» **Aim of the exercise**: Below are entries to examine: work out how many lines contain the word "where", and give only that number.

» **Available records**:
# # # # #

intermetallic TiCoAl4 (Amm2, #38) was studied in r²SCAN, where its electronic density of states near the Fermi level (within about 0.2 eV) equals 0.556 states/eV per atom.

# # # # #

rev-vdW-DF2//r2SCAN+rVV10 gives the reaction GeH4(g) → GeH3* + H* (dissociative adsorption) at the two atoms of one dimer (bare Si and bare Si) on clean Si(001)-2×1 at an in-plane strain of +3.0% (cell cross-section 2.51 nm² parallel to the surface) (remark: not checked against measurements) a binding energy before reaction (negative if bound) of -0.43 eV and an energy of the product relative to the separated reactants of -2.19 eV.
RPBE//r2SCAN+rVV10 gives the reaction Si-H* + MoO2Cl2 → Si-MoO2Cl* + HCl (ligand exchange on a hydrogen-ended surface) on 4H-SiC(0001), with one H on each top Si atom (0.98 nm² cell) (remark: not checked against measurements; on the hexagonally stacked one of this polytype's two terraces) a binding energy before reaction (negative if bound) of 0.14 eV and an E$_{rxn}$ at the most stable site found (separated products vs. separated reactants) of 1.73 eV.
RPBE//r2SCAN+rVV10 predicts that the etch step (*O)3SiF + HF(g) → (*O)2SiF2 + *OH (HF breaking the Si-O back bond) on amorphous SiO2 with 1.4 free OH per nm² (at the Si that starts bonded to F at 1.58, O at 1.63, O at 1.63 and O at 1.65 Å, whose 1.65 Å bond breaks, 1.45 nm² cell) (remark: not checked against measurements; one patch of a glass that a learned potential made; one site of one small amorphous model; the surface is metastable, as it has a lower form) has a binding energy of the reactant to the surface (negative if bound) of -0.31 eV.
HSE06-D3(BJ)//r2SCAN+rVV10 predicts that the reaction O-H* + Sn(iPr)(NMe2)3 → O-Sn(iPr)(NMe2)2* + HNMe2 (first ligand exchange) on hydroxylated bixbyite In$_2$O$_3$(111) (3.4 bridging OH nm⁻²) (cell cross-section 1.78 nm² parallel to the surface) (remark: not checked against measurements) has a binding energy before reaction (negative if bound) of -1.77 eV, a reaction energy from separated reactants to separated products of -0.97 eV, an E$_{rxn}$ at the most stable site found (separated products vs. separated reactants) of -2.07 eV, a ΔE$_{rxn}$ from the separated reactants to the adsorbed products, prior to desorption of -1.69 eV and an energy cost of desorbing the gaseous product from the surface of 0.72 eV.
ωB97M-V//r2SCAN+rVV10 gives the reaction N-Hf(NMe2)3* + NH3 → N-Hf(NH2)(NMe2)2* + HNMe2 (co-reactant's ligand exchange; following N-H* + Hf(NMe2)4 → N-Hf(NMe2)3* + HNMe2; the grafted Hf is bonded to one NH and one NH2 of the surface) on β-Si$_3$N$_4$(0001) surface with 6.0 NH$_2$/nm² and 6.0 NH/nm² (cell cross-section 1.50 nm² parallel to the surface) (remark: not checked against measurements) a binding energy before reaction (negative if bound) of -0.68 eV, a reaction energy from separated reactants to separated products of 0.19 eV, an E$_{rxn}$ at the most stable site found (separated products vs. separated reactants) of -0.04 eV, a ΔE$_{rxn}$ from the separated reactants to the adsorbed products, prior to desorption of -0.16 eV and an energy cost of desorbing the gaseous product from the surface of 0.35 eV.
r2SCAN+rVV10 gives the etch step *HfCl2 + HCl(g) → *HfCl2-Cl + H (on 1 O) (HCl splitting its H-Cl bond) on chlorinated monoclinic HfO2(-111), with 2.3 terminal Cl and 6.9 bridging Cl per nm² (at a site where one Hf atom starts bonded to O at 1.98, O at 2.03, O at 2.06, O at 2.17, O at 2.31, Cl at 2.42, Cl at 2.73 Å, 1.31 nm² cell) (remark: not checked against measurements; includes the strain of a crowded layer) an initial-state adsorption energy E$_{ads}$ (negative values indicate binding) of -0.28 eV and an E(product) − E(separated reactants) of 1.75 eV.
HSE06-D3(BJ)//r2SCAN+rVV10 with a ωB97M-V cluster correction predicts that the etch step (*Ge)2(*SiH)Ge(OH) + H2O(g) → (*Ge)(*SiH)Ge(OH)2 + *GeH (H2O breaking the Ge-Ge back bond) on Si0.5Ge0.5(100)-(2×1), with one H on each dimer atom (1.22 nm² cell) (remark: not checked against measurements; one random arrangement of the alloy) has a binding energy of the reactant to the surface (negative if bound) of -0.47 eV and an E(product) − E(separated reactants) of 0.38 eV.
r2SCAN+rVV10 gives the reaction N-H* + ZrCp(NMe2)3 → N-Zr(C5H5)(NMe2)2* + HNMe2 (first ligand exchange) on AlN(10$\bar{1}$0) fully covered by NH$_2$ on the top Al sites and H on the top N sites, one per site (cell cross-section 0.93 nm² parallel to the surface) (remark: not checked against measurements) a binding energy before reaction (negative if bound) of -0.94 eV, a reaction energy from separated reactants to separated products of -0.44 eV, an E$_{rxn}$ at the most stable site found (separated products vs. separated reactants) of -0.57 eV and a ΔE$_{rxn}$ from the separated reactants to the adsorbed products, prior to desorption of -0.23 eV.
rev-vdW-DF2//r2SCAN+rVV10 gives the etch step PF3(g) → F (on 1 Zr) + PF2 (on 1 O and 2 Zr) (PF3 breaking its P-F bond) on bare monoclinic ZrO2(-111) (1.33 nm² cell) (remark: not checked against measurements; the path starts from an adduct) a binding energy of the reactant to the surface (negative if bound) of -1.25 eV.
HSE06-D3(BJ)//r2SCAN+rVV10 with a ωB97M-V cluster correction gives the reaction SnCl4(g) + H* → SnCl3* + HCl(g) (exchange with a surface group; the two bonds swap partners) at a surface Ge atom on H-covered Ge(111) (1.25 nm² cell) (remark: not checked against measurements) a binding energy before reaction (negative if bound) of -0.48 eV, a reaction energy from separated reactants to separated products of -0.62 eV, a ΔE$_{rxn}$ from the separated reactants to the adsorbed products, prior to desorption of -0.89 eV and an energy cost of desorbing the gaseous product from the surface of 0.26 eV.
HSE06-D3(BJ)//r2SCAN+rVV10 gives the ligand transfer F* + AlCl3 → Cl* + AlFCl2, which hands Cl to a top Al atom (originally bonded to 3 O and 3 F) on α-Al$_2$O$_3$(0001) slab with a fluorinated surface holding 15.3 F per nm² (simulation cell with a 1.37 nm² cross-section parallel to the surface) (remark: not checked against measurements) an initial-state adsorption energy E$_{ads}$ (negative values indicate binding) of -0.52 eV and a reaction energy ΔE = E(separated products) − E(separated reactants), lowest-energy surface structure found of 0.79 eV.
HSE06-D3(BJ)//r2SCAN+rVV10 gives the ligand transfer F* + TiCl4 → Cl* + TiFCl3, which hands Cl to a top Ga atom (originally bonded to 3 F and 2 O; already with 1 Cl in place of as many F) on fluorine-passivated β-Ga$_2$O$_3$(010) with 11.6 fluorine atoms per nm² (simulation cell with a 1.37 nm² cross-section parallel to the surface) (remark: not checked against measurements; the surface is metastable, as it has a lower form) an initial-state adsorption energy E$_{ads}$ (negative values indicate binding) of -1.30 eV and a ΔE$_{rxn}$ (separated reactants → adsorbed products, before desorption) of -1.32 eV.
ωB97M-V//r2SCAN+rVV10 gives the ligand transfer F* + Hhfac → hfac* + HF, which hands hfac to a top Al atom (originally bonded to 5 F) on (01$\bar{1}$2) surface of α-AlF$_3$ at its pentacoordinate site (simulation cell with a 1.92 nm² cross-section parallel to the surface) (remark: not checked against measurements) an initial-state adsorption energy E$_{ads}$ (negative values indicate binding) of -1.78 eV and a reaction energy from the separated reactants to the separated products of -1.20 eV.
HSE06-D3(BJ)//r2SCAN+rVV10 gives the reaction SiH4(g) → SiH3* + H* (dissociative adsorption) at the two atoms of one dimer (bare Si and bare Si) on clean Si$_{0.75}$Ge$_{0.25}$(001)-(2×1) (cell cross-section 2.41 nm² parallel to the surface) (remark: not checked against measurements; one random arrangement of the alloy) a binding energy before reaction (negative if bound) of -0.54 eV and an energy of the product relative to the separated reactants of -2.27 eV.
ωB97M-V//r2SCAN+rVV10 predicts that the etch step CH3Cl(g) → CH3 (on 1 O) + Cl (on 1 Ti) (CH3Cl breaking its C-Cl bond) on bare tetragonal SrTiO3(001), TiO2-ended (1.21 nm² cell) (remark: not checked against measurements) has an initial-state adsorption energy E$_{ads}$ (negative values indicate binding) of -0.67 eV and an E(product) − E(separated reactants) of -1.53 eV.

# # # # #

» **Completed task**: 2